Among the entries below, one line contains "Within ML-r2SCAN meta-GGA, monoclinic As₃FeSr₃" and another contains "Within ML-r2SCAN meta-GGA, monoclinic CaMg₂Sr₆". Transcribe those two lines and every line between them, exactly.

▶ [PROVIDED INFORMATION]

- Opening Delimiter -

1. PtSb2Te5 (P-3m1, #164): ML-r2SCAN+rVV10 predicted band gap 0.00 eV
2. SnBO3 (Pnma, #62): ML-r2SCAN+U predicted band gap 2.67 eV
3. Sr2AgO3 (Immm, #71): ML-r²SCAN predicted band gap 0.00 eV
4. (131)-oriented Ti3Zn2Ga surface (Cmmm, #65): ML-GGA-PBEsol work function 4.40 eV
5. non-crystalline Si–Mg–Ti–O–N (26.1 at.% Si, 12 at.% Mg, 2 at.% Ti, 43.1 at.% O and 16.8 at.% N): ML-r²SCAN (remark: a learned potential made the glass) formation energy -2.36 eV/atom
6. Zr4P3 (Cmcm), P and Zr on each other's sites, charge: 0: ML-r²SCAN energy to exchange two nearby atoms 5.36 eV
7. Mg2Fe3O7 (P-1), (01-1) surface: ML-r²SCAN ionization energy 5.39 eV
8. WV2NiB3 (Cmcm): ML-r²SCAN formation energy -0.65 eV/atom
9. (112)-oriented NaLiBa2Lu2Ge2O8F4 surface (I41/acd, #142): ML-r²SCAN surface energy 1.01 J/m2
10. praseodymium oxybromide (P4/nmm, #129): ML-r2SCANh static dielectric constant 12.0
11. K2Se(110) [Fm-3m]/GeO2(110) [P42/mnm] junction, coincidence cell 2: ML-r2SCAN+rVV10 with HSE06 band edges valence offset (film less substrate) 2.07 eV
12. CrIrOS2 (C2/m): ML-r²SCAN formation energy -0.98 eV/atom
13. non-crystalline Si–Mg–Sr–O (20.9 at.% Si, 9.5 at.% Mg, 9.1 at.% Sr and 60.5 at.% O): ML-r²SCAN (remark: a learned potential made the glass) formation energy -3.05 eV/atom
14. Be3Zn10Hg2Te15 (C2): ML-HSE electronic permittivity 7.72
15. TiS2/monolayer MoSe2 junction: ML-r2SCAN+rVV10 with HSE06 band edges (remark: this method failed a lab check) electron barrier 1.73 eV
16. Bi (R-3m), dilute Al solute: ML-r2SCAN+rVV10 heat of solution from its element 0.83 eV
17. amorphous Lu66Ti34 oxide: ML-r2SCAN with HSE06's shift (remark: a learned potential made the glass; this method failed a lab check) predicted Tauc gap 4.42 eV
18. Li3Ca2AuO6 (C2/m, #12): ML-r²SCAN formation energy -1.95 eV/atom
19. Pb2Zn5I12 (P21/m, #11): ML-r2SCAN+rVV10 formation energy -0.65 eV/atom
20. Ca3Ga2Ni3Ag7Pd6 (P2/c, #13): ML-r²SCAN shear modulus 34.8 GPa
21. amorphous Fe75Na17P8: ML-r²SCAN (remark: a learned potential made the glass) formation energy 0.12 eV/atom
22. (111)-oriented LaCeSc4Nb4Co2 surface (P4/mmm, #123): ML-r²SCAN surface energy 1.44 J/m2
23. SrLaCeTiO4 (Cc): ML-r²SCAN predicted band gap 0.00 eV
24. non-crystalline B–Si–W–O (18.8 at.% B, 10.8 at.% Si, 5.2 at.% W and 65.3 at.% O): ML-r2SCAN+rVV10 (remark: a learned potential made the glass) density 2.87 g/cm³
25. (110)-oriented La2US5 surface (Pnma, #62): ML-r²SCAN surface energy 0.71 J/m2
26. CsCrInO3 (P21, #4): ML-r2SCAN+rVV10 hole mass 6.2 m_e
27. TiV2O7 (Pa-3, #205), Ti/V site exchange, charge: 0: ML-r²SCAN energy to exchange two nearby atoms 1.49 eV
28. Si0.125Ge0.875/Si0.875Sn0.125 heterojunction on a (110) Si0.3125Ge0.6875 substrate: ML-HSE06 with spin–orbit coupling (remark: this method failed a lab check) hole barrier from the first layer into the second 0.38 eV
29. diamond(111) covered by IrGa: ML-r²SCAN interface energy 3.11 J/m²
30. BaSr3NbAlO8 (P-1, #2): ML-r²SCAN hole mass 4.3 m_e
31. LaAl0.75Sc0.25O3/LaGaO3 heterojunction on a (001) KTaO3 substrate: an ML model of a dielectric-dependent hybrid with spin–orbit coupling (remark: this method failed a lab check) electron barrier from the first layer into the second -0.45 eV
32. YMn2Al9 (P6/mmm, #191): ML-r²SCAN plasma frequency 2.89 eV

# Predictions of a model fitted to DFT for possibly hypothetical materials

Ga(010) on C(111) (diamond structure); ML-r2SCAN+rVV10 (remark: this method failed a lab check); interfacial work of separation: 0.8 J m⁻²
film of Cu(111) on Ti-terminated Ti₂AlC(0001) (211 MAX type); ML-r2SCAN+rVV10 (remark: this method failed a lab check); interfacial work of separation: 4.3 J m⁻²
Ca(001) on LaAlO3(11−20) (rhombohedral perovskite structure); ML-r2SCAN+rVV10 (remark: this method failed a lab check); interfacial work of separation: 1.2 J m⁻²
film of Os(0001) on NbC(001) (rock salt type); ML-r2SCAN+rVV10 (remark: this method failed a lab check); interfacial work of separation: 3.7 J m⁻²
CuZn(110) on TaSi2(0001) (C40 structure); ML-r2SCAN+rVV10 (remark: this method failed a lab check); interfacial work of separation: 3.3 J m⁻²
La(111) on YSi(010) (CrB structure); ML-r2SCAN+rVV10 (remark: this method failed a lab check); interfacial work of separation: 1.8 J m⁻²
film of Mo(110) on NiGe(210) (MnP type); ML-r2SCAN+rVV10 (remark: this method failed a lab check); interfacial work of separation: 3.5 J m⁻²
film of Pd(111) on Si₃N₄(0001) (β-silicon nitride structure); ML-r2SCAN+rVV10 (remark: this method failed a lab check); interfacial work of separation: 2.3 J m⁻²
film of Ag(111) on PdSi(111) (MnP type); ML-r2SCAN+rVV10 (remark: this method failed a lab check); interfacial work of separation: 2.2 J m⁻²
film of Sc(0001) on ScN(001) (rock salt type); ML-r2SCAN+rVV10 (remark: this method failed a lab check); interfacial work of separation: 2.0 J m⁻²
CuZn(110) on NaCl(110) (rock salt structure); ML-r2SCAN+rVV10 (remark: this method failed a lab check); interfacial work of separation: 0.4 J m⁻²
film of Pt(001) on MoN(0001) (δ-MoN type); ML-r2SCAN+rVV10 (remark: this method failed a lab check); interfacial work of separation: 3.3 J m⁻²
film of TiAl(101) on KBr(001) (rock salt type); ML-r2SCAN+rVV10 (remark: this method failed a lab check); interfacial work of separation: 0.4 J m⁻²
film of Ag(111) on CeO₂(111) (fluorite type); ML-r2SCAN+rVV10 (remark: this method failed a lab check); interfacial work of separation: 0.9 J m⁻²
film of Ce(001) on Pt₂Si(112) (ThH2 type); ML-r2SCAN+rVV10 (remark: this method failed a lab check); interfacial work of separation: 3.5 J m⁻²
film of TiAl(101) on PbF₂(110) (fluorite type); ML-r2SCAN+rVV10 (remark: this method failed a lab check); interfacial work of separation: 1.5 J m⁻²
Ti8Au4Li in I4/mmm was studied in ML-r2SCAN, quasi-harmonic to first order, where its mean linear thermal expansion at 300 K by r2SCAN equals 10.2 10⁻⁶/K.
Within ML-r2SCAN meta-GGA, ZnCa3Sr4 in P4/mmm is found to have a mean linear thermal expansion at 300 K of 19.7 ppm/K.
Gd2Mn2O7 in I41/a was studied in ML-r2SCAN+U, where its mean linear thermal expansion at 300 K equals 7.8 ppm/K.
ZnSnO3 in Pnma was studied in ML-r2SCAN meta-GGA, where its mean linear thermal expansion at 300 K equals 8.1 ppm/K.
calcium tellurate (CaTeO4) in Pban was studied in ML-r2SCAN, quasi-harmonic to first order, where its mean linear thermal expansion at 300 K by r2SCAN equals 7.8 10⁻⁶/K.
Within ML-r2SCAN, quasi-harmonic to first order, FePd3Y4 in Pmm2 is found to have a mean linear thermal expansion at 300 K by r2SCAN of 11.5 10⁻⁶/K.
hafnium nitride (HfN) in Fm-3m was studied in ML-r2SCAN, quasi-harmonic to first order, where its mean linear thermal expansion at 300 K by r2SCAN equals 6.6 10⁻⁶/K.
copper zinc germanium sulfide (Cu2ZnGeS4) in I-42m was studied in ML-r2SCAN meta-GGA, where its mean linear thermal expansion at 300 K equals 9.9 ppm/K.
Within ML-r2SCAN, quasi-harmonic to first order, NaBaGe in Cmcm is found to have a mean linear thermal expansion at 300 K by r2SCAN of 27.2 10⁻⁶/K.
Within ML-r2SCAN, quasi-harmonic to first order, Na2GeO4 in Fd-3m is found to have a mean linear thermal expansion at 300 K by r2SCAN of 16.4 10⁻⁶/K.
AcSbOS2 in P4/nmm was studied in ML-r2SCAN, quasi-harmonic to first order, where its mean linear thermal expansion at 300 K by r2SCAN equals 16.6 10⁻⁶/K.
Hf6Cu3Si2BPt10Rh5 in I4mm was studied in ML-r2SCAN, quasi-harmonic to first order, where its mean linear thermal expansion at 300 K by r2SCAN equals 8.2 10⁻⁶/K.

Ca2SrIn2As4 in C2/m was studied in ML-r²SCAN+rVV10, where its shear modulus μ equals 22.6 GPa.

tetragonal C₆Na₂Te₅Y₄ in I4mm was studied in ML-r²SCAN+rVV10, where its shear modulus μ equals 29.4 GPa.

Within ML-r2SCAN meta-GGA, La2ScPt7P3 in I-4m2 is found to have a shear modulus μ of 57 GPa.

Within ML-r2SCAN meta-GGA, tetragonal AgRbS in P4/nmm is found to have a shear modulus μ of 13.0 GPa.

Zn5Cr6B6N6O2 in I4mm was studied in ML-r2SCAN meta-GGA, where its shear modulus μ equals 119 GPa.

Within ML-r²SCAN+rVV10, tetragonal CuO₄TlZn₂ in I4̄2m is found to have a shear modulus μ of 28.0 GPa.

Within ML-r²SCAN+rVV10, trigonal Br₂I₄Sn₃ in P3̄m1 is found to have a shear modulus μ of 7.3 GPa.

Within ML-r2SCAN meta-GGA, monoclinic As₃FeSr₃ in C2/m is found to have a shear modulus μ of 26.0 GPa.

trigonal Ba₃N₈O₆P₆ in P3̄ was studied in ML-r²SCAN+rVV10, where its shear modulus μ equals 62 GPa.

Within ML-r²SCAN+rVV10, cubic AgBa₁₂Pt₅ in Fm3̄m is found to have a shear modulus μ of 7.7 GPa.

Within ML-r2SCAN meta-GGA, monoclinic CaMg₂Sr₆ in C2/m is found to have a shear modulus μ of 7.6 GPa.

Within ML-r2SCAN meta-GGA, TaNbCAs in P-6m2 is found to have a shear modulus μ of 138 GPa.

Within ML-r2SCAN meta-GGA, hexagonal BeBr₂Cl₂Li₂ in P6₃mc is found to have a shear modulus μ of 8.3 GPa.

Within ML-r2SCAN meta-GGA, Cs2CrSbCl6 in Fm-3m is found to have a shear modulus μ of 14.1 GPa.

Within ML-r2SCAN meta-GGA, rhombohedral Ca₃S₃SeSn in R3m is found to have a shear modulus μ of 33.3 GPa.

Yb3Pt4 in R-3 was studied in ML-r2SCAN meta-GGA, where its shear modulus μ equals 37.3 GPa.

Within ML-r²SCAN+U, triclinic Bi₂GaLiO₆ in P1 is found to have a shear modulus μ of 50 GPa.

orthorhombic FeMgPt in Cmcm was studied in ML-r2SCAN meta-GGA, where its shear modulus μ equals 53 GPa.

Within ML-r2SCAN meta-GGA, monoclinic Na₂O₁₁Ta₄ in Cc is found to have a shear modulus μ of 66 GPa.

Within ML-r²SCAN+rVV10, orthorhombic Mn₂S₃Si in C222 is found to have a shear modulus μ of 17.9 GPa.

Within ML-r2SCAN meta-GGA, cubic CLa₃Tl in Pm3̄m is found to have a shear modulus μ of 38.9 GPa.

Within ML-r2SCAN meta-GGA, triclinic PdRhTa₆ in P1 is found to have a shear modulus μ of 88 GPa.

monoclinic Ba₂O₅W in P2₁/c was studied in ML-r²SCAN+rVV10, where its shear modulus μ equals 38.0 GPa.

Ca6Zr15Ga8Sb3P2 in Cmc21 was studied in ML-r²SCAN+rVV10, where its shear modulus μ equals 50 GPa.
| Formula | Space group | Theory | Remark | Top optical phonon [cm-1] |
|---|---|---|---|---|
| InSbFeO<sub>5</sub> | No. 10 | ML-r²SCAN | without LO-TO splitting | 709 |
| Ca<sub>2</sub>HfO<sub>4</sub> | No. 12 | ML-r²SCAN | without LO-TO splitting | 686 |
| Ni3Fe4(VO4)6 | P-1 | ML-r2SCAN+U | without LO-TO splitting | 954 |
| Zn<sub>3</sub>GaRhO<sub>6</sub> | No. 160 | ML-r²SCAN | without LO-TO splitting | 651 |
| Hg3Te2F2 | I213 | ML-r2SCAN+rVV10 | without LO-TO splitting | 239 |
| YScN<sub>2</sub> | No. 9 | ML-r²SCAN | without LO-TO splitting | 577 |
| Al1 S5 Sc1 Zn2 | No. 2 | ML-r²SCAN | without LO-TO splitting | 448 |
| ZnGa2SnTe4 | I-42m | ML-r²SCAN | without LO-TO splitting | 200 |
A fitted model's guesses for materials that may not exist (not first-principles results)

[ML-r2SCAN] Cd2Cr6K19O12F35 (C2/c): elastic stiffness constant C11 = 48 GPa
[ML-r2SCAN+U] Mn4Sr3O12 (P-3m1): elastic stiffness constant C11 = 289 GPa
[ML-r2SCAN] Ag8Co2Y (Pbam): elastic stiffness constant C11 = 145 GPa
[ML-r2SCAN] In3MgY5 (P6_3/mcm): elastic stiffness constant C11 = 107 GPa
[ML-r2SCAN+rVV10] InBi3Ag3Se8 (R-3m): elastic stiffness constant C11 = 93 GPa
[ML-r2SCAN and HSE06] Sm2Zn3CuTe4O15 (P1): elastic stiffness constant C11 = 116 GPa
[ML-r2SCAN] Ca4Fe2AsPdRh4 (Pc): elastic stiffness constant C11 = 146 GPa
[ML-r2SCAN] InNiLa (P-62m): elastic stiffness constant C11 = 104 GPa
[ML-r2SCAN+rVV10] Sc4Ti2Cu3Ni4P2Au (P4/nmm): elastic stiffness constant C11 = 235 GPa
[ML-r2SCAN] Bi2Zn3Rh2 (P6_3/mmc): elastic stiffness constant C11 = 156 GPa
[ML-r2SCAN] Ru7Ni2Y3 (R-3m): elastic stiffness constant C11 = 265 GPa
[ML-r2SCAN] ordered Hg0.5Cd0.5S (R3m): elastic stiffness constant C11 = 84 GPa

A fitted model's guesses for real and hypothetical materials (not simulated directly):

When a (10-12)-oriented hexagonal ordered OsGe0.5Si0.5 surface (space group P-6m2, No. 187) is calculated with ML-DFT (r2SCAN), the E_surf is 1.91 J/m².

When the point defect V_{Be} in tetragonal Zn3BeTe4 (space group I-42m, No. 121) is calculated with ML-r2SCAN+rVV10 with HSE06 band edges (remark: further charges may be stable), the (0/-1) defect level above the top of the valence band is 0.23 eV.

We ran ML-DFT (r2SCAN) on the point defect V_{Sc}× in hexagonal GdSc2 (space group P6/mmm, No. 191) (Sc-rich) and found that its energy of formation is 1.68 eV.

When the point defect Al_{i} in triclinic Ca3MgAlSiN15 (space group P-1, No. 2) is calculated with ML-r2SCAN with HSE06 band edges (remark: further charges may be stable), the (+1/0) defect level above the top of the valence band is 2.35 eV.

When N vacancy (V_{N}) diffusion in triclinic Si9Te3N7O (space group P-1, No. 2) (ion charge: 1, path: the easiest) is calculated with ML-HSE06 on a learned potential's paths, the migration energy barrier is 1.82 eV.

When Ru(0001)/Li3PO4(110) (lithiophosphate structure) is calculated with ML-r2SCAN+rVV10 (remark: this method failed a lab check), the work of separation (WoS) is 0.68 J/m².

We ran ML-r2SCAN+rVV10 on C2/m SrBi2O4(100) on P42/m PdS(001) (remark: this method failed a lab check) and found that its work of interfacial separation is 0.62 J/m².

When CaTiO3/AgSbO3, coherently strained to (001)-oriented LaInO3 is calculated with an ML model of a dielectric-dependent hybrid + spin-orbit coupling (remark: this method failed a lab check), the conduction band offset of AgSbO3 with respect to CaTiO3 is -2.07 eV.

A fitted model's guesses for materials that may not exist (not first-principles results):

Compound, Symmetry, Case, Functional, Result
HfTa2FeCoGeC3, P4mm, -, ML-r²SCAN, bulk modulus B 232 GPa
Ca3Y18Al15Ni2Ir6, Pmn2_1, -, ML-r²SCAN, ωp 1.83 eV
K2GeSe4, P21/c, -, ML-r2SCAN+rVV10, bulk modulus B 16.7 GPa
lithium iron selenide (LiFeSe2), C2/c, for T = 300 K, ML-r2SCAN+rVV10, lattice thermal conductivity κl in the absence of isotopic disorder 1.57 W/mK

- Closing Delimiter -

▶ [ANSWER TO THE EXERCISE]
Within ML-r2SCAN meta-GGA, monoclinic As₃FeSr₃ in C2/m is found to have a shear modulus μ of 26.0 GPa.

trigonal Ba₃N₈O₆P₆ in P3̄ was studied in ML-r²SCAN+rVV10, where its shear modulus μ equals 62 GPa.

Within ML-r²SCAN+rVV10, cubic AgBa₁₂Pt₅ in Fm3̄m is found to have a shear modulus μ of 7.7 GPa.

Within ML-r2SCAN meta-GGA, monoclinic CaMg₂Sr₆ in C2/m is found to have a shear modulus μ of 7.6 GPa.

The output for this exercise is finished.